- [PROMPT]: Set down the records again, keeping each line exactly as it is.

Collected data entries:
Calculated properties

Within LDA, Pb_In in rock-salt indium phosphide (Fm-3m) (substitution level 1/16) (remark: doubtful) is found to have an average DOS within approximately ±0.4 eV of the Fermi level of 0.470 states/eV per atom.
the Ba-In-Al compound BaIn2Al2 (Imm2) was studied in RPBE, where its average DOS within approximately ±0.4 eV of the Fermi level equals 0.287 states/eV per atom.
B_N (site 1 of 3) in tungsten molybdenum nitride W4MoN5 (P-6m2) (substitution level 1/20) was studied in optB88-vdW (remark: doubtful: the cells may differ in a second way, such as a distortion that only some of them made, so their differences needn't come from the stated change), where its average DOS within approximately ±0.4 eV of the Fermi level equals 0.496 states/eV per atom.
Within vdW-DF-C09, B_C (site 2 of 2) in hafnium tantalum carbide HfTa2C3 (Immm) (x_B = 16.7%) is found to have an average DOS within approximately ±0.4 eV of the Fermi level of 0.272 states/eV per atom.
Ge_As in silver arsenide (P6_3cm) (substitution level 1/6) was studied in GGA-PBEsol, where its average DOS within approximately ±0.4 eV of the Fermi level equals 0.230 states/eV per atom.
As_N (next to 4 Hf and 2 Ti) in hafnium titanium nitride HfTiN2 (P4/mmm) (x_As = 25%) was studied in r²SCAN, where its average DOS within approximately ±0.4 eV of the Fermi level equals 0.527 states/eV per atom.
Within rVV10, Nb_Ta in bcc tantalum (substitution level 1/32) is found to have an average DOS within approximately ±0.4 eV of the Fermi level of 1.241 states/eV per atom.
SrPd2As2 (P4/mmm) was studied in r²SCAN, where its average DOS within approximately ±0.4 eV of the Fermi level equals 0.362 states/eV per atom.
Within PBE+D3(BJ), Fe_Mo in niobium tungsten molybdenum sulfide Nb2WMoS8 (Pmm2) (substitution level 1/4) (remark: doubtful) is found to have an average DOS within approximately ±0.4 eV of the Fermi level of 0.346 states/eV per atom.
Within GGA-PBEsol, As substituting for Ga (next to 7 Ga) in Sn2GeGa5 (P3m1) (5% As) (remark: doubtful: differences from other cells or methods may come from unequal k-meshes, smearings or other settings) is found to have an average DOS within approximately ±0.4 eV of the Fermi level of 0.388 states/eV per atom.
Neutral Au_Li (next to 4 Ge and 4 Li) in lithium gold germanide Li2AuGe (F-43m) (32 atoms per supercell) was studied in r²SCAN, where its average DOS within approximately ±0.4 eV of the Fermi level equals 0.225 states/eV per atom.
the Sc-Nb-Re compound ScNb3Re2 (Cm) was studied in r²SCAN, where its average DOS within approximately ±0.4 eV of the Fermi level equals 0.507 states/eV per atom.
Ga4Li4Si3Ge (P-43m) was studied in GGA-PBEsol, where its average DOS within approximately ±0.4 eV of the Fermi level equals 0.052 states/eV per atom, its isotropic shear modulus μ (Hill approximation) equals 44.65 GPa, its Hill-averaged Young's modulus equals 108.1 GPa, its highest phonon frequency at q = 0 for the cell used in the calculation equals 356.0 cm^-1, its LiGaSi–LiGaGe mixing energy (F-43m endmembers as reference) equals 1.044 meV per atom and its VRH Poisson's ratio equals 0.210.
Within r²SCAN+rVV10+SOC, a neutral C interstitial in Zr3C2 (R-3c) (30-atom cell) is found to have an average DOS within approximately ±0.4 eV of the Fermi level of 0.475 states/eV per atom.
Neutral V_Pt in L11 CuPt (R-3m) (32 atoms per supercell) was studied in GGA-PBE, where its average DOS within approximately ±0.4 eV of the Fermi level equals 0.562 states/eV per atom.
Within GGA-PBEsol, the Li-Cd-Pd compound Li2CdPd (Fm-3m) is found to have an average DOS within approximately ±0.4 eV of the Fermi level of 0.320 states/eV per atom.
Within LDA (VWN), HfTi2CN2 (Immm) (biaxially strained by -0.8% in the ordered crystal's own (100) plane) is found to have an average DOS within approximately ±0.4 eV of the Fermi level of 0.321 states/eV per atom.
the cadmium copper oxide CdCu3O4 (P3m1) was studied in PBE+D3(BJ), where its average DOS within approximately ±0.4 eV of the Fermi level equals 0.909 states/eV per atom, its spin polarization ratio near the Fermi energy equals -17.81 % and its highest spin magnetic moment among all atomic sites equals 0.362 Bohr magnetons.
Within MS2, In_Ge in GeFe2O4 (I4_1/amd) (substitution level 1/4) is found to have an average DOS within approximately ±0.4 eV of the Fermi level of 0.276 states/eV per atom, a spin polarization ratio near the Fermi energy of -97.74 %, a total spin moment per cell of 33.02 Bohr magnetons and a highest spin magnetic moment among all atomic sites of 3.698 Bohr magnetons.
barium iron niobate (P4/mmm) was studied in LDA (remark: not the ground state), where its average DOS within approximately ±0.4 eV of the Fermi level equals 0.234 states/eV per atom, its spin polarization ratio near the Fermi energy equals -36.03 % and its highest spin magnetic moment among all atomic sites equals 3.038 Bohr magnetons.
Within r²SCAN, neutral V_W in W-Pt compound WPt2 (Immm) (27 atoms per supercell) is found to have an average DOS within approximately ±0.4 eV of the Fermi level of 0.553 states/eV per atom.
O_N (next to 3 Al and 3 Nb) in niobium aluminum nitride Nb2AlN3 (C2/m) (substitution level 1/18) was studied in GGA-PBE, where its average DOS within approximately ±0.4 eV of the Fermi level equals 0.316 states/eV per atom.
Within r²SCAN, Ge5Sn7 (Pmm2) (remark: doubtful) is found to have an average DOS within approximately ±0.4 eV of the Fermi level of 0.072 states/eV per atom.
Ni2Pd2RuPtSi3 (Amm2) was studied in GGA-PBE, where its average DOS within approximately ±0.4 eV of the Fermi level equals 0.457 states/eV per atom.
Within RPBE, neutral Vac_O (next to 2 Ti and 1 V) in titanium vanadium oxide TiVO4 (Cmmm) (24 atoms per supercell) is found to have an average DOS within approximately ±0.4 eV of the Fermi level of 0.458 states/eV per atom, a spin polarization ratio near the Fermi energy of 91.62 %, a total spin moment per cell of 5.998 Bohr magnetons and a highest spin magnetic moment among all atomic sites of 1.443 Bohr magnetons.
A neutral Zr interstitial in ZrTiSe4 (P2/m) (under +2.4% of biaxial strain in the (100) plane, 24-atom cell) was studied in r²SCAN, where its average DOS within approximately ±0.4 eV of the Fermi level equals 0.429 states/eV per atom.
Within GGA-PBEsol, HfZrN (Cmmm) is found to have an average DOS within approximately ±0.4 eV of the Fermi level of 0.474 states/eV per atom.
Within GGA-PBE, neutral Ta_Nb in tantalum niobium carbide TaNbC (P3m1) (27 atoms per supercell) is found to have an average DOS within approximately ±0.4 eV of the Fermi level of 0.340 states/eV per atom.
Within r²SCAN, neutral V_C in Hf3CN2 (P2_1/m) (24 atoms per supercell) is found to have an average DOS within approximately ±0.4 eV of the Fermi level of 0.259 states/eV per atom.
Ag_Au (next to 2 Cu and 6 Sn) in Au-Cu-Sn compound Au2CuSn3 (P-3m1) (x_Ag = 25%) was studied in optB88-vdW, where its average DOS within approximately ±0.4 eV of the Fermi level equals 0.346 states/eV per atom.
Within PBE+D3(BJ), neutral V_Te in ZrHf2S5Te (P3m1) (36 atoms per supercell) is found to have an average DOS within approximately ±0.4 eV of the Fermi level of 0.259 states/eV per atom.
Pt6SiGe2 (P-6) was studied in BLYP, where its average DOS within approximately ±0.4 eV of the Fermi level equals 0.217 states/eV per atom.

- [EXERCISE ANSWER]:
Calculated properties

Within LDA, Pb_In in rock-salt indium phosphide (Fm-3m) (substitution level 1/16) (remark: doubtful) is found to have an average DOS within approximately ±0.4 eV of the Fermi level of 0.470 states/eV per atom.
the Ba-In-Al compound BaIn2Al2 (Imm2) was studied in RPBE, where its average DOS within approximately ±0.4 eV of the Fermi level equals 0.287 states/eV per atom.
B_N (site 1 of 3) in tungsten molybdenum nitride W4MoN5 (P-6m2) (substitution level 1/20) was studied in optB88-vdW (remark: doubtful: the cells may differ in a second way, such as a distortion that only some of them made, so their differences needn't come from the stated change), where its average DOS within approximately ±0.4 eV of the Fermi level equals 0.496 states/eV per atom.
Within vdW-DF-C09, B_C (site 2 of 2) in hafnium tantalum carbide HfTa2C3 (Immm) (x_B = 16.7%) is found to have an average DOS within approximately ±0.4 eV of the Fermi level of 0.272 states/eV per atom.
Ge_As in silver arsenide (P6_3cm) (substitution level 1/6) was studied in GGA-PBEsol, where its average DOS within approximately ±0.4 eV of the Fermi level equals 0.230 states/eV per atom.
As_N (next to 4 Hf and 2 Ti) in hafnium titanium nitride HfTiN2 (P4/mmm) (x_As = 25%) was studied in r²SCAN, where its average DOS within approximately ±0.4 eV of the Fermi level equals 0.527 states/eV per atom.
Within rVV10, Nb_Ta in bcc tantalum (substitution level 1/32) is found to have an average DOS within approximately ±0.4 eV of the Fermi level of 1.241 states/eV per atom.
SrPd2As2 (P4/mmm) was studied in r²SCAN, where its average DOS within approximately ±0.4 eV of the Fermi level equals 0.362 states/eV per atom.
Within PBE+D3(BJ), Fe_Mo in niobium tungsten molybdenum sulfide Nb2WMoS8 (Pmm2) (substitution level 1/4) (remark: doubtful) is found to have an average DOS within approximately ±0.4 eV of the Fermi level of 0.346 states/eV per atom.
Within GGA-PBEsol, As substituting for Ga (next to 7 Ga) in Sn2GeGa5 (P3m1) (5% As) (remark: doubtful: differences from other cells or methods may come from unequal k-meshes, smearings or other settings) is found to have an average DOS within approximately ±0.4 eV of the Fermi level of 0.388 states/eV per atom.
Neutral Au_Li (next to 4 Ge and 4 Li) in lithium gold germanide Li2AuGe (F-43m) (32 atoms per supercell) was studied in r²SCAN, where its average DOS within approximately ±0.4 eV of the Fermi level equals 0.225 states/eV per atom.
the Sc-Nb-Re compound ScNb3Re2 (Cm) was studied in r²SCAN, where its average DOS within approximately ±0.4 eV of the Fermi level equals 0.507 states/eV per atom.
Ga4Li4Si3Ge (P-43m) was studied in GGA-PBEsol, where its average DOS within approximately ±0.4 eV of the Fermi level equals 0.052 states/eV per atom, its isotropic shear modulus μ (Hill approximation) equals 44.65 GPa, its Hill-averaged Young's modulus equals 108.1 GPa, its highest phonon frequency at q = 0 for the cell used in the calculation equals 356.0 cm^-1, its LiGaSi–LiGaGe mixing energy (F-43m endmembers as reference) equals 1.044 meV per atom and its VRH Poisson's ratio equals 0.210.
Within r²SCAN+rVV10+SOC, a neutral C interstitial in Zr3C2 (R-3c) (30-atom cell) is found to have an average DOS within approximately ±0.4 eV of the Fermi level of 0.475 states/eV per atom.
Neutral V_Pt in L11 CuPt (R-3m) (32 atoms per supercell) was studied in GGA-PBE, where its average DOS within approximately ±0.4 eV of the Fermi level equals 0.562 states/eV per atom.
Within GGA-PBEsol, the Li-Cd-Pd compound Li2CdPd (Fm-3m) is found to have an average DOS within approximately ±0.4 eV of the Fermi level of 0.320 states/eV per atom.
Within LDA (VWN), HfTi2CN2 (Immm) (biaxially strained by -0.8% in the ordered crystal's own (100) plane) is found to have an average DOS within approximately ±0.4 eV of the Fermi level of 0.321 states/eV per atom.
the cadmium copper oxide CdCu3O4 (P3m1) was studied in PBE+D3(BJ), where its average DOS within approximately ±0.4 eV of the Fermi level equals 0.909 states/eV per atom, its spin polarization ratio near the Fermi energy equals -17.81 % and its highest spin magnetic moment among all atomic sites equals 0.362 Bohr magnetons.
Within MS2, In_Ge in GeFe2O4 (I4_1/amd) (substitution level 1/4) is found to have an average DOS within approximately ±0.4 eV of the Fermi level of 0.276 states/eV per atom, a spin polarization ratio near the Fermi energy of -97.74 %, a total spin moment per cell of 33.02 Bohr magnetons and a highest spin magnetic moment among all atomic sites of 3.698 Bohr magnetons.
barium iron niobate (P4/mmm) was studied in LDA (remark: not the ground state), where its average DOS within approximately ±0.4 eV of the Fermi level equals 0.234 states/eV per atom, its spin polarization ratio near the Fermi energy equals -36.03 % and its highest spin magnetic moment among all atomic sites equals 3.038 Bohr magnetons.
Within r²SCAN, neutral V_W in W-Pt compound WPt2 (Immm) (27 atoms per supercell) is found to have an average DOS within approximately ±0.4 eV of the Fermi level of 0.553 states/eV per atom.
O_N (next to 3 Al and 3 Nb) in niobium aluminum nitride Nb2AlN3 (C2/m) (substitution level 1/18) was studied in GGA-PBE, where its average DOS within approximately ±0.4 eV of the Fermi level equals 0.316 states/eV per atom.
Within r²SCAN, Ge5Sn7 (Pmm2) (remark: doubtful) is found to have an average DOS within approximately ±0.4 eV of the Fermi level of 0.072 states/eV per atom.
Ni2Pd2RuPtSi3 (Amm2) was studied in GGA-PBE, where its average DOS within approximately ±0.4 eV of the Fermi level equals 0.457 states/eV per atom.
Within RPBE, neutral Vac_O (next to 2 Ti and 1 V) in titanium vanadium oxide TiVO4 (Cmmm) (24 atoms per supercell) is found to have an average DOS within approximately ±0.4 eV of the Fermi level of 0.458 states/eV per atom, a spin polarization ratio near the Fermi energy of 91.62 %, a total spin moment per cell of 5.998 Bohr magnetons and a highest spin magnetic moment among all atomic sites of 1.443 Bohr magnetons.
A neutral Zr interstitial in ZrTiSe4 (P2/m) (under +2.4% of biaxial strain in the (100) plane, 24-atom cell) was studied in r²SCAN, where its average DOS within approximately ±0.4 eV of the Fermi level equals 0.429 states/eV per atom.
Within GGA-PBEsol, HfZrN (Cmmm) is found to have an average DOS within approximately ±0.4 eV of the Fermi level of 0.474 states/eV per atom.
Within GGA-PBE, neutral Ta_Nb in tantalum niobium carbide TaNbC (P3m1) (27 atoms per supercell) is found to have an average DOS within approximately ±0.4 eV of the Fermi level of 0.340 states/eV per atom.
Within r²SCAN, neutral V_C in Hf3CN2 (P2_1/m) (24 atoms per supercell) is found to have an average DOS within approximately ±0.4 eV of the Fermi level of 0.259 states/eV per atom.
Ag_Au (next to 2 Cu and 6 Sn) in Au-Cu-Sn compound Au2CuSn3 (P-3m1) (x_Ag = 25%) was studied in optB88-vdW, where its average DOS within approximately ±0.4 eV of the Fermi level equals 0.346 states/eV per atom.
Within PBE+D3(BJ), neutral V_Te in ZrHf2S5Te (P3m1) (36 atoms per supercell) is found to have an average DOS within approximately ±0.4 eV of the Fermi level of 0.259 states/eV per atom.
Pt6SiGe2 (P-6) was studied in BLYP, where its average DOS within approximately ±0.4 eV of the Fermi level equals 0.217 states/eV per atom.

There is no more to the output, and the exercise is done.